Of all the lines below, return only those starting with the line holding "Mo4Co7Ge6 (space group" and going on through the line holding "Within ML-r2SCAN, selenium", exactly as written.
---
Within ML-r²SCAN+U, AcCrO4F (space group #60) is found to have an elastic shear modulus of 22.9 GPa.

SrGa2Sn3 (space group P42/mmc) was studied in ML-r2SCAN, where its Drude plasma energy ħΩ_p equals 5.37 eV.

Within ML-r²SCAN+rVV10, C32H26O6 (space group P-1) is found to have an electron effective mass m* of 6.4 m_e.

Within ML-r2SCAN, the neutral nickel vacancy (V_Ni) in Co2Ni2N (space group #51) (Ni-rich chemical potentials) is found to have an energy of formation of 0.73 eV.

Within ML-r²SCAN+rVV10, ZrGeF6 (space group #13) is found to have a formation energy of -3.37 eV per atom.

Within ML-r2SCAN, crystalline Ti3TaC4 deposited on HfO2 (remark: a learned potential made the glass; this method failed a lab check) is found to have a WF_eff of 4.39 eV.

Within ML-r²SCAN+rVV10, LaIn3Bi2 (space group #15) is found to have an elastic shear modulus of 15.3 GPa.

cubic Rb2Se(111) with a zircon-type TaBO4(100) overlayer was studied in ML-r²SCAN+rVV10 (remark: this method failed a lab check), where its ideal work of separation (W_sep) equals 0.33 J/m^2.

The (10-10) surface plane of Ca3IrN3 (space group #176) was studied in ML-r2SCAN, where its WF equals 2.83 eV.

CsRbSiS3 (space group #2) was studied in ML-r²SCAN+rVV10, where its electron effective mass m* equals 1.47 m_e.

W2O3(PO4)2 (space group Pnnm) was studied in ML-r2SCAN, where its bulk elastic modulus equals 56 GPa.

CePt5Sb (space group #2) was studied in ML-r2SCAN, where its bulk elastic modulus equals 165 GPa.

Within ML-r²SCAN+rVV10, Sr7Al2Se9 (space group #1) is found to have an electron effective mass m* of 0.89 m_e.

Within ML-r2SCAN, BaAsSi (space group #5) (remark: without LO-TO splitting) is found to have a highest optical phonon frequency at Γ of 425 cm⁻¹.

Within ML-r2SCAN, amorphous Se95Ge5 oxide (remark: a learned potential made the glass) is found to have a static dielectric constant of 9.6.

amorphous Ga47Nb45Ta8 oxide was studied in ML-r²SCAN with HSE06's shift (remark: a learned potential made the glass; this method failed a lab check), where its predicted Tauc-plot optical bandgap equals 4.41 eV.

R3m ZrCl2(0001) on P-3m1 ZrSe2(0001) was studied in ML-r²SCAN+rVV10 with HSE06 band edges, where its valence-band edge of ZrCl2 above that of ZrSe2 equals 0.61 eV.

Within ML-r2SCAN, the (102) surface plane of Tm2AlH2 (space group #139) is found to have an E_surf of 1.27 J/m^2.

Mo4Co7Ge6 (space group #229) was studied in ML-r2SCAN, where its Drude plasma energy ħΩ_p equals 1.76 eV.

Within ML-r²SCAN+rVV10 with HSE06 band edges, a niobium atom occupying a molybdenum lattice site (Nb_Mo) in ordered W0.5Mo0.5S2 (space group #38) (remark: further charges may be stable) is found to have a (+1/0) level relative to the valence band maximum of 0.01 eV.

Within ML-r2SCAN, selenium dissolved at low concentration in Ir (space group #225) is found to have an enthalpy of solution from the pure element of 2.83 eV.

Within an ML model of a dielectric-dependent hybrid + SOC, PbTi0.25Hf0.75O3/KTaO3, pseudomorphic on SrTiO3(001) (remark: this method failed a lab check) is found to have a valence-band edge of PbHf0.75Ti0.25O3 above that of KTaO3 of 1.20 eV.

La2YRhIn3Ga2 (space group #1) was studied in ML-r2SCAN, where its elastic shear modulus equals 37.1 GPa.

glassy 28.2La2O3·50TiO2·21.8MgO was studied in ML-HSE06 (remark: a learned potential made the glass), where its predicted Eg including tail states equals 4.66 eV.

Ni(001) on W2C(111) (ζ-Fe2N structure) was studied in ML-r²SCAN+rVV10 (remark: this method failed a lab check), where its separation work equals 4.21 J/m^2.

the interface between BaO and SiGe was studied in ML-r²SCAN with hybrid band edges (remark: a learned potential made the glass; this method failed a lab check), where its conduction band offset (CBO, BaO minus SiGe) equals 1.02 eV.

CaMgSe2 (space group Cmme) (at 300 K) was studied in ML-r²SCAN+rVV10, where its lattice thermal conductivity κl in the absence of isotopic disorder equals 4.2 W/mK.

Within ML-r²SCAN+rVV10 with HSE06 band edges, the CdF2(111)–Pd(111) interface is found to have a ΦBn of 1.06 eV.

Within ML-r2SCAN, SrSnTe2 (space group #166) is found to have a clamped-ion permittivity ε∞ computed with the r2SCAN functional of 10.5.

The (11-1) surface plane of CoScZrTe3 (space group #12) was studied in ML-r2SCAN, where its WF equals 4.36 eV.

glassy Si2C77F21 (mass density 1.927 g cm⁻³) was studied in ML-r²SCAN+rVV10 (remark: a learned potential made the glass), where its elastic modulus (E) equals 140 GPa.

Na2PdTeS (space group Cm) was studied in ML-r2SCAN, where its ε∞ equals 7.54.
---
◆ TASK RESULT:
Mo4Co7Ge6 (space group #229) was studied in ML-r2SCAN, where its Drude plasma energy ħΩ_p equals 1.76 eV.

Within ML-r²SCAN+rVV10 with HSE06 band edges, a niobium atom occupying a molybdenum lattice site (Nb_Mo) in ordered W0.5Mo0.5S2 (space group #38) (remark: further charges may be stable) is found to have a (+1/0) level relative to the valence band maximum of 0.01 eV.

Within ML-r2SCAN, selenium dissolved at low concentration in Ir (space group #225) is found to have an enthalpy of solution from the pure element of 2.83 eV.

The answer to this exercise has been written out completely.